- **About this task**
The string "states" appears in some lines of the entries that follow; copy each such line.

- **Records supplied**
{"formula": "NbPdB", "sg": "Cmcm", "case": "face: (0 1 0), rich: Nb", "xc": "DFT-r2SCAN", "γ_(010) (most stable termination, Nb-rich limit) [J/m2]": 1.91, "WF of the (010) termination with the lowest surface energy at the Nb-rich chemical potential limit [eV]": 4.56}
| formula | space group | functional | result |
|---|---|---|---|
| Pd₃ZnAu₁₀W₂ | Amm2 | PBEsol | mean density of states in a window of roughly ±0.4 eV centred on E_F 0.670 states/eV per atom; ΔH_mix relative to WAu₅Pd₂ (Fmmm) and WAu₅Zn₂ (Fmmm) -9.476 meV atom⁻¹ |
| Ga₂Ru₃Mg₃B | P31m | HSE06 | mean density of states in a window of roughly ±0.4 eV centred on E_F 0.308 states/eV per atom |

Crystal  Space group  System  Method  Remark  Result
gas-phase DEA channel Co(CO)2(NO) + e⁻ → Co(CO)2 + NO⁻  -  -  PBE0-D3(BJ)//ωB97X-D3(BJ)  not checked against measurements; the double hybrid and the other functionals disagree  thermochemical threshold energy at 0 K 1.60 eV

- **Exercise answer**
| Pd₃ZnAu₁₀W₂ | Amm2 | PBEsol | mean density of states in a window of roughly ±0.4 eV centred on E_F 0.670 states/eV per atom; ΔH_mix relative to WAu₅Pd₂ (Fmmm) and WAu₅Zn₂ (Fmmm) -9.476 meV atom⁻¹ |
| Ga₂Ru₃Mg₃B | P31m | HSE06 | mean density of states in a window of roughly ±0.4 eV centred on E_F 0.308 states/eV per atom |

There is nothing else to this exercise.